YOUR ASSIGNMENT — Give back the entire listing verbatim.

DATA TO PROCESS —
Simulation summary

At the PET-OMAD-S (machine-learned potential) level, orthorhombic Cu3Ru3W2 (space group Amm2) shows a cell volume per atom of 13.2 Å³ per atom.
At the DFT-PBEsol level, monoclinic Ga2Na2O2SSe (space group Pm) (biaxial ε_∥ = +2%, (001) plane) (remark: without LO-TO splitting) shows an ω_max(Γ) of 672 cm⁻¹.
According to MACE-MPA-0+D3(BJ) (machine-learned potential), rhombohedral NbLaCa2O6 (space group R-3) has a cell volume per atom of 14.5 Å³ per atom.
According to DFT (r2SCAN), tetragonal Ru2YSrGe2 (space group P4mm) (lattice parameters set to SrCaRu2Ge2 values) has an intrinsic resistivity at 300 K of 94.8 uOhm cm.
At the HSE06+BSE level, tetragonal AgCuB2S4 (space group I-4) shows a RI at 589 nm (incl. excitons) of 2.884.
At the DFT-PBEsol level, tetragonal Sb2Te3 (space group I41md) shows a minimum optical phonon frequency ω_min at the Γ point (imaginary modes negative) of -47.66 cm⁻¹.
At the DFT-PBEsol level, orthorhombic SnCd4S5 (space group Imm2) shows a minimum optical phonon frequency ω_min at the Γ point (imaginary modes negative) of 13.58 cm⁻¹, an average high-frequency dielectric constant of 6.924 and a long-wavelength index of refraction (isotropic average) of 2.631.
According to CAM-B3LYP, monoclinic Lu3K3Se4S2 (space group C2/m) has a G_H of 25.91 GPa, an E_Hill of 64.40 GPa, a max. Γ phonon freq. (computed cell) of 250.5 cm⁻¹, a mixing energy relative to KLuSe2 and KLuS2 in the P-3m1 structure of 4.457 meV per atom, a ν (Hill average) of 0.242 and a polycrystalline longitudinal elastic wave velocity v_l of 3.866 km/s.
At the HSE06+D3(BJ) level, rhombohedral AlSe (space group R-3m) (lattice parameters set to AlTe values) shows a computed lowest direct bandgap of 1.412 eV.
At the DFT (r2SCAN) level, tetragonal Pd5Rh (space group P4/mmm) (biaxial ε_∥ = -3%, (100) plane) (remark: without LO-TO splitting) shows an ω_max(Γ) of 237 cm⁻¹.
According to DFT-PBEsol, orthorhombic Pt3MgO6 (space group Cmmm) has a G_H of 75.23 GPa, an E_Hill of 201.6 GPa, a ν (Hill average) of 0.340, a polycrystalline longitudinal elastic wave velocity v_l of 5.432 km/s and a S-wave velocity of the polycrystalline material of 2.674 km/s.
At the DD-RSH-CAM level, trigonal Na3ClBr2 (space group P-3m1) (at a pressure of 0.5 GPa) shows a computed lowest direct bandgap of 7.494 eV.
At the DFT (LDA) level, rhombohedral Zn2CdAs2 (space group R-3m) shows a density of electronic states g(E) within roughly 0.2 eV on either side of the Fermi level of 0.414 states/eV per atom.
At the SevenNet-l3i5 (machine-learned potential) level, In5NP3As (space group Imm2) (-2% uniaxial strain along [100]) shows a cell volume per atom of 24.2 Å³ per atom.
According to PBEsol+DMFT, tetragonal Ni2Pt4ZrHf (space group I4/mmm) has a maximum long-time d-shell magnetic moment in the paramagnetic phase of 0.036 μ_B, a max. d-shell μ_inst of 1.011 μ_B and a quasiparticle mass enhancement 1/Z of 1.157.
At the DFT-PBEsol level, tetragonal GaInCu2Te4 (space group I-4) (remark: doubtful) shows an average high-frequency dielectric constant of 10.91 and a long-wavelength index of refraction (isotropic average) of 3.304.
At the DFT-PBEsol level, tetragonal Mo3Hf (space group P4/mmm) shows a cell volume per atom of 16.3 Å³ per atom.
According to DFT (r2SCAN), trigonal ScKTe2 (space group P-3m1) has a computed bandgap energy of 1.18 eV.
According to optB88-vdW, orthorhombic SnSi2CGe2 (space group Imm2) has a formation enthalpy of 0.42 eV/atom.
According to vdW-DF-C09, monoclinic In3ZnBa2 (space group Cm) has a density of electronic states g(E) within roughly 0.2 eV on either side of the Fermi level of 0.511 states/eV per atom.
According to BEEF-vdW, orthorhombic ordered WSi0.5Ge0.5 (space group Pmmm) (lattice parameters set to Ti2SiGe values) has a density of electronic states g(E) within roughly 0.2 eV on either side of the Fermi level of 0.791 states/eV per atom, a Fermi-surface average of v_F of 5.118 10⁵ m/s, a Drude ħω_p (rms average over x, y and z) of 7.693 eV and a ρ_0λ averaged over transport directions of 5.733 10⁻¹⁶ Ω m².
At the DFT (r2SCAN) level, tetragonal Al2GaBN4 (space group I-42m) (biaxial ε_∥ = -1%, (001) plane) shows a strain energy of 2.402 meV per atom and a mean in-plane stress σ_∥ (positive = tensile) of -3.937 GPa.
According to SevenNet-l3i5 (machine-learned potential), monoclinic Ta2BaO6 (space group C2/m) has a minimum optical phonon frequency ω_min at the Γ point (imaginary modes negative) of 75.08 cm⁻¹.
At the DFT (r2SCAN) level, HgWO4 (space group I41/a) shows an average electron effective mass of 0.58 m_0.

SOLUTION TO THE EXERCISE —
Simulation summary

At the PET-OMAD-S (machine-learned potential) level, orthorhombic Cu3Ru3W2 (space group Amm2) shows a cell volume per atom of 13.2 Å³ per atom.
At the DFT-PBEsol level, monoclinic Ga2Na2O2SSe (space group Pm) (biaxial ε_∥ = +2%, (001) plane) (remark: without LO-TO splitting) shows an ω_max(Γ) of 672 cm⁻¹.
According to MACE-MPA-0+D3(BJ) (machine-learned potential), rhombohedral NbLaCa2O6 (space group R-3) has a cell volume per atom of 14.5 Å³ per atom.
According to DFT (r2SCAN), tetragonal Ru2YSrGe2 (space group P4mm) (lattice parameters set to SrCaRu2Ge2 values) has an intrinsic resistivity at 300 K of 94.8 uOhm cm.
At the HSE06+BSE level, tetragonal AgCuB2S4 (space group I-4) shows a RI at 589 nm (incl. excitons) of 2.884.
At the DFT-PBEsol level, tetragonal Sb2Te3 (space group I41md) shows a minimum optical phonon frequency ω_min at the Γ point (imaginary modes negative) of -47.66 cm⁻¹.
At the DFT-PBEsol level, orthorhombic SnCd4S5 (space group Imm2) shows a minimum optical phonon frequency ω_min at the Γ point (imaginary modes negative) of 13.58 cm⁻¹, an average high-frequency dielectric constant of 6.924 and a long-wavelength index of refraction (isotropic average) of 2.631.
According to CAM-B3LYP, monoclinic Lu3K3Se4S2 (space group C2/m) has a G_H of 25.91 GPa, an E_Hill of 64.40 GPa, a max. Γ phonon freq. (computed cell) of 250.5 cm⁻¹, a mixing energy relative to KLuSe2 and KLuS2 in the P-3m1 structure of 4.457 meV per atom, a ν (Hill average) of 0.242 and a polycrystalline longitudinal elastic wave velocity v_l of 3.866 km/s.
At the HSE06+D3(BJ) level, rhombohedral AlSe (space group R-3m) (lattice parameters set to AlTe values) shows a computed lowest direct bandgap of 1.412 eV.
At the DFT (r2SCAN) level, tetragonal Pd5Rh (space group P4/mmm) (biaxial ε_∥ = -3%, (100) plane) (remark: without LO-TO splitting) shows an ω_max(Γ) of 237 cm⁻¹.
According to DFT-PBEsol, orthorhombic Pt3MgO6 (space group Cmmm) has a G_H of 75.23 GPa, an E_Hill of 201.6 GPa, a ν (Hill average) of 0.340, a polycrystalline longitudinal elastic wave velocity v_l of 5.432 km/s and a S-wave velocity of the polycrystalline material of 2.674 km/s.
At the DD-RSH-CAM level, trigonal Na3ClBr2 (space group P-3m1) (at a pressure of 0.5 GPa) shows a computed lowest direct bandgap of 7.494 eV.
At the DFT (LDA) level, rhombohedral Zn2CdAs2 (space group R-3m) shows a density of electronic states g(E) within roughly 0.2 eV on either side of the Fermi level of 0.414 states/eV per atom.
At the SevenNet-l3i5 (machine-learned potential) level, In5NP3As (space group Imm2) (-2% uniaxial strain along [100]) shows a cell volume per atom of 24.2 Å³ per atom.
According to PBEsol+DMFT, tetragonal Ni2Pt4ZrHf (space group I4/mmm) has a maximum long-time d-shell magnetic moment in the paramagnetic phase of 0.036 μ_B, a max. d-shell μ_inst of 1.011 μ_B and a quasiparticle mass enhancement 1/Z of 1.157.
At the DFT-PBEsol level, tetragonal GaInCu2Te4 (space group I-4) (remark: doubtful) shows an average high-frequency dielectric constant of 10.91 and a long-wavelength index of refraction (isotropic average) of 3.304.
At the DFT-PBEsol level, tetragonal Mo3Hf (space group P4/mmm) shows a cell volume per atom of 16.3 Å³ per atom.
According to DFT (r2SCAN), trigonal ScKTe2 (space group P-3m1) has a computed bandgap energy of 1.18 eV.
According to optB88-vdW, orthorhombic SnSi2CGe2 (space group Imm2) has a formation enthalpy of 0.42 eV/atom.
According to vdW-DF-C09, monoclinic In3ZnBa2 (space group Cm) has a density of electronic states g(E) within roughly 0.2 eV on either side of the Fermi level of 0.511 states/eV per atom.
According to BEEF-vdW, orthorhombic ordered WSi0.5Ge0.5 (space group Pmmm) (lattice parameters set to Ti2SiGe values) has a density of electronic states g(E) within roughly 0.2 eV on either side of the Fermi level of 0.791 states/eV per atom, a Fermi-surface average of v_F of 5.118 10⁵ m/s, a Drude ħω_p (rms average over x, y and z) of 7.693 eV and a ρ_0λ averaged over transport directions of 5.733 10⁻¹⁶ Ω m².
At the DFT (r2SCAN) level, tetragonal Al2GaBN4 (space group I-42m) (biaxial ε_∥ = -1%, (001) plane) shows a strain energy of 2.402 meV per atom and a mean in-plane stress σ_∥ (positive = tensile) of -3.937 GPa.
According to SevenNet-l3i5 (machine-learned potential), monoclinic Ta2BaO6 (space group C2/m) has a minimum optical phonon frequency ω_min at the Γ point (imaginary modes negative) of 75.08 cm⁻¹.
At the DFT (r2SCAN) level, HgWO4 (space group I41/a) shows an average electron effective mass of 0.58 m_0.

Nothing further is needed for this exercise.